### Try it
Would you repeat every line below exactly, please?

◆ ◆ ◆

Machine-learning estimates, not calculations

| compound | space group | case | theory | complex binding energy for (Ba_Al–Fe_Al)′′ from Ba_Al′ + Fe_Al′ (isolated defects minus complex) [eV] |
|---|---|---|---|---|
| theta-Al2O3 | C2/m | Ba on Al's site next to Fe on Al's site | ML-estimated DFT-HSE06 | -0.25 |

Surrogate-model predictions

formula	symmetry	system	method	remark	result
wurtzite AlN	P63mc	Be on Al's site next to interstitial vanadium (V, which isn't a vacancy)	estimated HSE06	shallow levels aren't counted	transition level above valence band (+1/0) 3.38 eV
diamond	-	Mo_C with a neighbouring V_C in the 0 charge state	ML-estimated r2SCAN	-	long-range migration barrier 8.97 eV
W	Im-3m	La migration by the vacancy mechanism, bcc, on W's site, paired with a vacancy of W	estimated r2SCAN	-	activation energy for migration 2.19 eV
monoclinic ZrO2	-	vacant Zr site and N at a site normally held by O side by side	ML-predicted HSE06	-	defect-pair binding energy for N_O(-1) + v_Zr(-1) → N_O–v_Zr(-2) 2.28 eV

Estimates for ideal, clean interfaces

crystal  functional  remark  work of separation [J m-2]
Au(111) (Fm3̄m)/Ni₃Se₂(101̄1) (R32) interface  estimated r²SCAN+rVV10  -  1.27
TiW(100) (Fd3̄m) [bcc (100)]/TaN(112̄0) (P6̄2m) interface  estimated r²SCAN+rVV10  -  4.16
SnS₂(0001) (P3̄m1)/CaTiO₃(010) (Pnma) interface  estimated r²SCAN+rVV10  -  0.47
CoGa(110) (Pm3̄m)/LaPb₃(110) (Pm3̄m) interface  estimated r²SCAN+rVV10  -  1.86
SiC(111)B (F4̄3m)/CaF₂(111) (Fm3̄m) interface  estimated r²SCAN+rVV10  -  0.65
C(100) (Fd3̄m)/ZrS₂(0001) (P3̄m1) interface  estimated r²SCAN+rVV10  -  1.53
P42/mnm V8N(110) on Pm-3m ErMg(100)  estimated r²SCAN+rVV10  -  3.21
Ir₂Si(100) (Pnma)/NbN(101̄1) (P6̄m2) interface  estimated r²SCAN+rVV10  -  4.94
Pm-3m HfIr3(100) on P-3m1 Sc2C(0001)  estimated r²SCAN+rVV10  -  5.17
P-6m2 NbN(10-10) on P4/nmm BiOF(001)  estimated r²SCAN+rVV10  this method failed a lab check: work of separation  0.57
V(100) (Im3̄m)/SnF₃(100) (Fm3̄m) interface  estimated r²SCAN+rVV10  this method failed a lab check: work of separation  3.05
TiTe₂(0001) (P3̄m1)/Ga₂O₃(0001) (R3̄c) interface  estimated r²SCAN+rVV10  this method failed a lab check: work of separation  0.37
Approximate values: calculated results with some random noise added.

For H migration by the interstitial mechanism in GaP (F-43m, zinc-blende, charge -1), we find the approximate HSE06 migration barrier for 3D diffusion to be about 1.35 eV.
In approximate HSE06, the migration barrier height along [0 0 1] associated with diffusion of interstitial hafnium in ZrSiO<sub>4</sub> (I4<sub>1</sub>/amd, zircon-type, q=+4) is about 1.9 eV.
Modelling La migration by the interstitial mechanism in BN (F-43m, zinc-blende, charge +3) (remark: In r2SCAN a form with the displaced host atom further from the guest, or the host further rearranged, lies up to 1.0 eV below the lowest compact form) with approximate HSE06, one finds that the migration barrier for 3D diffusion is 4.4 eV.
The approximate r2SCAN prediction for the (0 0 1) in-plane migration barrier of diffusion of interstitial aluminum in La<sub>2</sub>O<sub>3</sub> (P-3m1, hexagonal, q=+3) (remark: The lowest form distorts the whole of the smaller supercell, so paths through it had only the larger one's lighter search; The lowest form's or the saddle's largest moves, in the smaller cell and then in HSE06, add up to over 0.8 Å, so HSE06's value is less sure) is about 2.0 eV.
Note on diffusion of interstitial bromine in BN (F-43m, zinc-blende, q=-1): migration barrier for 3D diffusion with approximate HSE06 is 4.0 eV.

Estimated by a model fitted to DFT

A S substitutional on Si complexed with vanadium at an interstitial site in 4H-SiC was studied in estimated HSE06, where its binding energy Eb for (S_Si-vanadiumᵢ)³⁺ formed from S_Si²⁺ + vanadiumᵢ⁺ (energy released on pairing) equals -0.5 eV. Magnesium replacing a gallium atom next to an iron atom at an interstitial site in cubic GaAs was studied in estimated HSE06 (remark: shallow levels aren't counted), where its transition level above valence band (0/-1) equals 1.09 eV. Fe on Hf's site next to La on Hf's site in monoclinic HfO2 was studied in ML-predicted HSE06, where its reaction energy gain for Fe_Hf(+1) + La_Hf(+1) → Fe_Hf–La_Hf(+2) equals 0.49 eV. Within ML-HSE06, the Ag_Ga-Re_Ga complex in wurtzite GaN (remark: shallow levels aren't counted) is found to have a position of the +2/+1 level above the VBM of 0.38 eV. The Zr_Ti substitutional defect and substitutional F on the O site side by side in anatase TiO2 (I41/amd) was studied in surrogate HSE06, where its binding energy with the Fermi level at mid-gap equals -0.09 eV. Interstitial Mn as a nearest neighbour of an extra Mn atom between lattice sites in silicon was studied in surrogate HSE06, where its charge-conserving binding energy for Mn_i(+1) + Mn_i(+1) → Mn_i–Mn_i(+2) equals 0.77 eV. Mobile interstitial Na, q = +1 in ZrO2 (monoclinic) was studied in ML-r2SCAN, where its kinetic barrier to long-range diffusion equals 2.33 eV. The nearest-neighbour pair of interstitial Be and Lu at a site normally held by Hf in HfZrO4 (Pc) (an ordered alloy) was studied in ML-predicted HSE06, where its equilibrium binding energy at the conduction band's bottom equals -0.03 eV.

◆ ◆ ◆

### Your solution
Machine-learning estimates, not calculations

| compound | space group | case | theory | complex binding energy for (Ba_Al–Fe_Al)′′ from Ba_Al′ + Fe_Al′ (isolated defects minus complex) [eV] |
|---|---|---|---|---|
| theta-Al2O3 | C2/m | Ba on Al's site next to Fe on Al's site | ML-estimated DFT-HSE06 | -0.25 |

Surrogate-model predictions

formula	symmetry	system	method	remark	result
wurtzite AlN	P63mc	Be on Al's site next to interstitial vanadium (V, which isn't a vacancy)	estimated HSE06	shallow levels aren't counted	transition level above valence band (+1/0) 3.38 eV
diamond	-	Mo_C with a neighbouring V_C in the 0 charge state	ML-estimated r2SCAN	-	long-range migration barrier 8.97 eV
W	Im-3m	La migration by the vacancy mechanism, bcc, on W's site, paired with a vacancy of W	estimated r2SCAN	-	activation energy for migration 2.19 eV
monoclinic ZrO2	-	vacant Zr site and N at a site normally held by O side by side	ML-predicted HSE06	-	defect-pair binding energy for N_O(-1) + v_Zr(-1) → N_O–v_Zr(-2) 2.28 eV

Estimates for ideal, clean interfaces

crystal  functional  remark  work of separation [J m-2]
Au(111) (Fm3̄m)/Ni₃Se₂(101̄1) (R32) interface  estimated r²SCAN+rVV10  -  1.27
TiW(100) (Fd3̄m) [bcc (100)]/TaN(112̄0) (P6̄2m) interface  estimated r²SCAN+rVV10  -  4.16
SnS₂(0001) (P3̄m1)/CaTiO₃(010) (Pnma) interface  estimated r²SCAN+rVV10  -  0.47
CoGa(110) (Pm3̄m)/LaPb₃(110) (Pm3̄m) interface  estimated r²SCAN+rVV10  -  1.86
SiC(111)B (F4̄3m)/CaF₂(111) (Fm3̄m) interface  estimated r²SCAN+rVV10  -  0.65
C(100) (Fd3̄m)/ZrS₂(0001) (P3̄m1) interface  estimated r²SCAN+rVV10  -  1.53
P42/mnm V8N(110) on Pm-3m ErMg(100)  estimated r²SCAN+rVV10  -  3.21
Ir₂Si(100) (Pnma)/NbN(101̄1) (P6̄m2) interface  estimated r²SCAN+rVV10  -  4.94
Pm-3m HfIr3(100) on P-3m1 Sc2C(0001)  estimated r²SCAN+rVV10  -  5.17
P-6m2 NbN(10-10) on P4/nmm BiOF(001)  estimated r²SCAN+rVV10  this method failed a lab check: work of separation  0.57
V(100) (Im3̄m)/SnF₃(100) (Fm3̄m) interface  estimated r²SCAN+rVV10  this method failed a lab check: work of separation  3.05
TiTe₂(0001) (P3̄m1)/Ga₂O₃(0001) (R3̄c) interface  estimated r²SCAN+rVV10  this method failed a lab check: work of separation  0.37
Approximate values: calculated results with some random noise added.

For H migration by the interstitial mechanism in GaP (F-43m, zinc-blende, charge -1), we find the approximate HSE06 migration barrier for 3D diffusion to be about 1.35 eV.
In approximate HSE06, the migration barrier height along [0 0 1] associated with diffusion of interstitial hafnium in ZrSiO<sub>4</sub> (I4<sub>1</sub>/amd, zircon-type, q=+4) is about 1.9 eV.
Modelling La migration by the interstitial mechanism in BN (F-43m, zinc-blende, charge +3) (remark: In r2SCAN a form with the displaced host atom further from the guest, or the host further rearranged, lies up to 1.0 eV below the lowest compact form) with approximate HSE06, one finds that the migration barrier for 3D diffusion is 4.4 eV.
The approximate r2SCAN prediction for the (0 0 1) in-plane migration barrier of diffusion of interstitial aluminum in La<sub>2</sub>O<sub>3</sub> (P-3m1, hexagonal, q=+3) (remark: The lowest form distorts the whole of the smaller supercell, so paths through it had only the larger one's lighter search; The lowest form's or the saddle's largest moves, in the smaller cell and then in HSE06, add up to over 0.8 Å, so HSE06's value is less sure) is about 2.0 eV.
Note on diffusion of interstitial bromine in BN (F-43m, zinc-blende, q=-1): migration barrier for 3D diffusion with approximate HSE06 is 4.0 eV.

Estimated by a model fitted to DFT

A S substitutional on Si complexed with vanadium at an interstitial site in 4H-SiC was studied in estimated HSE06, where its binding energy Eb for (S_Si-vanadiumᵢ)³⁺ formed from S_Si²⁺ + vanadiumᵢ⁺ (energy released on pairing) equals -0.5 eV. Magnesium replacing a gallium atom next to an iron atom at an interstitial site in cubic GaAs was studied in estimated HSE06 (remark: shallow levels aren't counted), where its transition level above valence band (0/-1) equals 1.09 eV. Fe on Hf's site next to La on Hf's site in monoclinic HfO2 was studied in ML-predicted HSE06, where its reaction energy gain for Fe_Hf(+1) + La_Hf(+1) → Fe_Hf–La_Hf(+2) equals 0.49 eV. Within ML-HSE06, the Ag_Ga-Re_Ga complex in wurtzite GaN (remark: shallow levels aren't counted) is found to have a position of the +2/+1 level above the VBM of 0.38 eV. The Zr_Ti substitutional defect and substitutional F on the O site side by side in anatase TiO2 (I41/amd) was studied in surrogate HSE06, where its binding energy with the Fermi level at mid-gap equals -0.09 eV. Interstitial Mn as a nearest neighbour of an extra Mn atom between lattice sites in silicon was studied in surrogate HSE06, where its charge-conserving binding energy for Mn_i(+1) + Mn_i(+1) → Mn_i–Mn_i(+2) equals 0.77 eV. Mobile interstitial Na, q = +1 in ZrO2 (monoclinic) was studied in ML-r2SCAN, where its kinetic barrier to long-range diffusion equals 2.33 eV. The nearest-neighbour pair of interstitial Be and Lu at a site normally held by Hf in HfZrO4 (Pc) (an ordered alloy) was studied in ML-predicted HSE06, where its equilibrium binding energy at the conduction band's bottom equals -0.03 eV.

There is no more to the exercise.